◆ Problem
This exercise calls for every line of the data below with the string "orthorhombic" in it.
(Given records Opens)
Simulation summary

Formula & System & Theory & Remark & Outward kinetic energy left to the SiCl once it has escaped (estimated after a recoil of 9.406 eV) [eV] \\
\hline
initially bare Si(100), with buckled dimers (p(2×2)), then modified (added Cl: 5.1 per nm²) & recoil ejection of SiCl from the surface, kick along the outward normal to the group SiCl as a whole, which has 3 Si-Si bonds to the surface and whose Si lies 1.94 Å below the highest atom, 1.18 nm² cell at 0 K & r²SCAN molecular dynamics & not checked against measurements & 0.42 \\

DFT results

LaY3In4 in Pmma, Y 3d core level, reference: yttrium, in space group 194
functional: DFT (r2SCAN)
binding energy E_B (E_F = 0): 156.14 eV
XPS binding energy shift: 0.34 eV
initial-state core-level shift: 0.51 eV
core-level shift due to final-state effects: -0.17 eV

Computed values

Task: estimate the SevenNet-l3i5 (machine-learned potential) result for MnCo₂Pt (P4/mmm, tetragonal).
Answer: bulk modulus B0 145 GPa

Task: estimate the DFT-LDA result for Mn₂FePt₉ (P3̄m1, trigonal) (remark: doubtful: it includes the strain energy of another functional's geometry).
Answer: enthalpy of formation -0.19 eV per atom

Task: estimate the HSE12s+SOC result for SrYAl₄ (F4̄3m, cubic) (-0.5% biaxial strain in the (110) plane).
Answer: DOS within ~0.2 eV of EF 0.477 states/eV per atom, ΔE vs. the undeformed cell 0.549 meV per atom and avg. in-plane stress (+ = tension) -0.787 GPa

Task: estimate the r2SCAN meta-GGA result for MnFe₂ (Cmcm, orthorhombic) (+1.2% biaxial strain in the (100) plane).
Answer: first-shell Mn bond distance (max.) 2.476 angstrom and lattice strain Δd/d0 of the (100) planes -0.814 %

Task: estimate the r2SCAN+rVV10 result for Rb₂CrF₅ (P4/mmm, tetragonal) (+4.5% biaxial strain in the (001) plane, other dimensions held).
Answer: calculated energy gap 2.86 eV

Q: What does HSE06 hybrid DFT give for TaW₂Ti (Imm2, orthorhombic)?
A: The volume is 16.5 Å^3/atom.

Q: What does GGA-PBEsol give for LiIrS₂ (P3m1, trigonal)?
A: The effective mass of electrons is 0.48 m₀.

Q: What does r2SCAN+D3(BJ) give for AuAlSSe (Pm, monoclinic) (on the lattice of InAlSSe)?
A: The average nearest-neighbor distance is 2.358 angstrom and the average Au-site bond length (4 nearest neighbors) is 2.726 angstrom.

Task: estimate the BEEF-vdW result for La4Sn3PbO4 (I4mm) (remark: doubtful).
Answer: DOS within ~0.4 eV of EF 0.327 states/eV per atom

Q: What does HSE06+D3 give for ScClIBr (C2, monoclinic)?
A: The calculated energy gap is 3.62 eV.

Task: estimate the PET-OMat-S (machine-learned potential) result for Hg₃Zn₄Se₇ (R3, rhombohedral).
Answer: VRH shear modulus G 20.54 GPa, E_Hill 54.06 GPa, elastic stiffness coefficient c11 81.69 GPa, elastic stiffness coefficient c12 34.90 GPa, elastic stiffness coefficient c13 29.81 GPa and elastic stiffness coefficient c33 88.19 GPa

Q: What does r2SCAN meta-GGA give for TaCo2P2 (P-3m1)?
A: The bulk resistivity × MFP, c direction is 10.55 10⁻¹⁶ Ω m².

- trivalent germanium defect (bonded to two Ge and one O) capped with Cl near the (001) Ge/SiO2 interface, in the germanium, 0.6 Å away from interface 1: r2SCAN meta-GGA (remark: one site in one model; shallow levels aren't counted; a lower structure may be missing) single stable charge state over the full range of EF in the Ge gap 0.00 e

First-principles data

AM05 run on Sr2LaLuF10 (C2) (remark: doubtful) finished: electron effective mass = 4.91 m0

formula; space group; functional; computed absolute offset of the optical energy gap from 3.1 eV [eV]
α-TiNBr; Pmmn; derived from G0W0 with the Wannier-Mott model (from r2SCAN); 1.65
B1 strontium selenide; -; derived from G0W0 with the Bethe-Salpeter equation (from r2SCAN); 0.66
(Given records Closes)
◆ Result of this task
Task: estimate the r2SCAN meta-GGA result for MnFe₂ (Cmcm, orthorhombic) (+1.2% biaxial strain in the (100) plane).
Q: What does HSE06 hybrid DFT give for TaW₂Ti (Imm2, orthorhombic)?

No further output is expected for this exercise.